● EXERCISE
Your answer must be the lines of the entries below, exactly as written, from the first line through the line containing "- ordered In2S0.5Se0.5".

*** Opening of AVAILABLE RECORDS ***

DFT results

- HfIr in Pmma, No. 51: r²SCAN lowest ω_opt(Γ) (< 0 if imaginary) 53.17 cm^-1
- NbRuSi in P-6m2, No. 187, (10-10)-plane biaxial strain: +3%, cell clamped out of plane: PET-OMat-S (machine-learned potential) lowest ω_opt(Γ) (< 0 if imaginary) 100.7 cm^-1
- CsZn4BiAs2 in P4/mmm, +1% uniaxial strain along [001]: HSE lowest ω_opt(Γ) (< 0 if imaginary) -38.98 cm^-1
- BaNiZnF6 in P312: r²SCAN lowest ω_opt(Γ) (< 0 if imaginary) 70.47 cm^-1
- ordered In2S0.5Se0.5 in C2/m, No. 12, -1% biaxial strain parallel to (001): HSE lowest ω_opt(Γ) (< 0 if imaginary) 37.57 cm^-1
- HfLi2Se5Sr2 in C2/m, No. 12, (001)-plane biaxial strain: -1.5%, cell clamped out of plane: GGA-PBEsol lowest ω_opt(Γ) (< 0 if imaginary) 43.19 cm^-1
- InLuS2 in R3m, No. 160: PET-OMAD-S (machine-learned potential) lowest ω_opt(Γ) (< 0 if imaginary) 49.53 cm^-1
- ScSn2TaO6 in Amm2: r²SCAN lowest ω_opt(Γ) (< 0 if imaginary) 67.02 cm^-1
- AlN2Nb4Si in P-6m2, No. 187: GGA-PBEsol lowest ω_opt(Γ) (< 0 if imaginary) 85.78 cm^-1, phonon-limited in-plane resistivity ρab at 300 K 42.68 μΩ·cm, phonon-limited electrical resistivity ρc at 300 K 243.8 μΩ·cm, dimensionless electron–phonon coupling λel-ph 0.511, mean free path of electrons at 300 K 3.814 nm
- Mg2ScAg in P4mm: PET-OMat-S (machine-learned potential) lowest ω_opt(Γ) (< 0 if imaginary) 119.5 cm^-1
- MgN4SnY2 in I-42m, No. 121: r²SCAN lowest ω_opt(Γ) (< 0 if imaginary) 164.9 cm^-1, mean electronic dielectric constant ε∞ 5.797, mean long-wavelength refractive index 2.408, birefringence n∥ − n⊥ relative to the optic axis 0.025
- Ga5InP6 in P3m1, No. 156: MACE-MPA-0+D3(BJ) (machine-learned potential) lowest ω_opt(Γ) (< 0 if imaginary) 41.00 cm^-1
- ordered BeCd0.5Zn0.5SeS in C2, No. 5: r²SCAN lowest ω_opt(Γ) (< 0 if imaginary) 90.33 cm^-1, mean electronic dielectric constant ε∞ 5.678, mean long-wavelength refractive index 2.383
- Au3Ba2Ga in Pmm2, No. 25: GGA-PBEsol lowest ω_opt(Γ) (< 0 if imaginary) 48.62 cm^-1
- CaBiS2Cl in C2/m: HSE lowest ω_opt(Γ) (< 0 if imaginary) 32.14 cm^-1
- Ru3Sc2Ta in P4/mmm, No. 123: GGA-PBEsol lowest ω_opt(Γ) (< 0 if imaginary) 84.90 cm^-1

*** Close of AVAILABLE RECORDS ***

● ANSWER TO THIS PROBLEM
DFT results

- HfIr in Pmma, No. 51: r²SCAN lowest ω_opt(Γ) (< 0 if imaginary) 53.17 cm^-1
- NbRuSi in P-6m2, No. 187, (10-10)-plane biaxial strain: +3%, cell clamped out of plane: PET-OMat-S (machine-learned potential) lowest ω_opt(Γ) (< 0 if imaginary) 100.7 cm^-1
- CsZn4BiAs2 in P4/mmm, +1% uniaxial strain along [001]: HSE lowest ω_opt(Γ) (< 0 if imaginary) -38.98 cm^-1
- BaNiZnF6 in P312: r²SCAN lowest ω_opt(Γ) (< 0 if imaginary) 70.47 cm^-1
- ordered In2S0.5Se0.5 in C2/m, No. 12, -1% biaxial strain parallel to (001): HSE lowest ω_opt(Γ) (< 0 if imaginary) 37.57 cm^-1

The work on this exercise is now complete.